- What you need to do:
From the line below that contains "V1 -0.00464 -0.00568 -0.00040" to the line that contains "V12 0.00079 -0.00292 0.00841", repeat every line exactly, both ends included, and nothing else.

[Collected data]
O19 -0.01570 -0.00312 0.01596
O20 0.14573 0.16295 0.06966
O21 0.02220 -0.00652 0.00243
O22 -0.00181 -0.00184 -0.00049
O23 0.01011 -0.01703 -0.00249
O24 0.00064 0.00176 0.00017
O25 0.00198 0.00164 0.00046
O26 -0.00025 -0.00051 0.00005
O27 0.00064 -0.00347 -0.00044
O28 -0.00353 0.00029 -0.00161
O29 -0.00136 -0.00110 0.00314
O30 -0.00064 0.00009 0.00008
O31 -0.00144 0.00091 0.00099
O32 0.00177 0.00237 0.00251
O33 0.00061 0.00194 0.00010
O34 0.00010 -0.00322 -0.00133
O35 0.00079 -0.00218 -0.00193
O36 0.00084 -0.00151 -0.00102
K1 0.00051 -0.00265 -0.00215
K2 0.00188 -0.00240 0.00352
V1 -0.00464 -0.00568 -0.00040
V2 -0.00032 -0.00432 0.01057
V3 -0.00608 0.00015 -0.01005
V4 0.00157 0.00876 -0.00924
V5 -0.11070 -0.11567 -0.05920
V6 0.00736 0.00420 -0.00712
V7 -0.00348 -0.00792 0.00334
V8 -0.02171 0.03593 0.01342
V9 -0.00081 0.00287 -0.00830
V10 0.00040 0.00436 0.00174
V11 -0.00235 0.00076 -0.00039
V12 0.00079 -0.00292 0.00841
Ag1 -0.00066 0.00081 -0.00036
Ag2 0.00050 0.00295 0.00149
Ag3 0.00042 -0.00057 0.00004
Ag4 -0.00003 -0.00104 -0.00011
Au1 0.00113 0.00080 -0.00008
Au2 0.00128 0.00135 0.00039
Au3 0.00221 0.00127 0.00172
Au4 0.00077 0.00074 0.00033
Tl1 -0.00056 0.00565 -0.00234
Tl2 -0.00129 0.00129 0.00214

O20 moved by -0.00369 -0.00548 0.01347; energy -164522.870563
O1 0.00382 -0.01593 0.00746
O2 0.00008 -0.00058 0.00003
O3 -0.00055 0.00048 0.00092
O4 -0.00071 -0.00082 0.00117
O5 0.00015 -0.00100 0.00231
O6 0.00002 0.00023 -0.00029
O7 0.01536 0.00272 0.01299
O8 0.00462 0.00276 0.00433
O9 0.00083 -0.00121 0.00148
O10 -0.00075 0.00206 0.00122
O11 0.00157 -0.00392 -0.00036
O12 0.00060 -0.00092 -0.00039
O13 -0.00743 0.00802 0.01596
O14 -0.00173 -0.00045 -0.00117
O15 0.00223 -0.00156 -0.00334
O16 0.00041 0.00017 -0.00188
O17 -0.00130 -0.00020 -0.00124
O18 -0.00186 0.00132 -0.00123
O19 -0.02198 -0.00763 0.00013
O20 0.03036 0.03487 -0.06146
O21 0.00104 0.00185 -0.00361
O22 -0.00057 0.00018 -0.00109
O23 0.00050 -0.00165 0.00008
O24 -0.00018 0.00099 0.00070
O25 -0.00007 -0.00038 0.00247
O26 0.00099 -0.00140 0.00085
O27 0.00029 -0.00202 -0.00030
O28 -0.00060 0.00022 0.00054
O29 -0.00125 -0.00080 0.00050
O30 0.00017 -0.00080 0.00082
O31 -0.00137 -0.00103 0.00347
O32 -0.00050 -0.00016 0.00211
O33 -0.00039 -0.00042 0.00117
O34 0.00041 -0.00090 -0.00005
O35 0.00007 0.00062 0.00147
O36 0.00033 -0.00044 -0.00041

- Task output:
V1 -0.00464 -0.00568 -0.00040
V2 -0.00032 -0.00432 0.01057
V3 -0.00608 0.00015 -0.01005
V4 0.00157 0.00876 -0.00924
V5 -0.11070 -0.11567 -0.05920
V6 0.00736 0.00420 -0.00712
V7 -0.00348 -0.00792 0.00334
V8 -0.02171 0.03593 0.01342
V9 -0.00081 0.00287 -0.00830
V10 0.00040 0.00436 0.00174
V11 -0.00235 0.00076 -0.00039
V12 0.00079 -0.00292 0.00841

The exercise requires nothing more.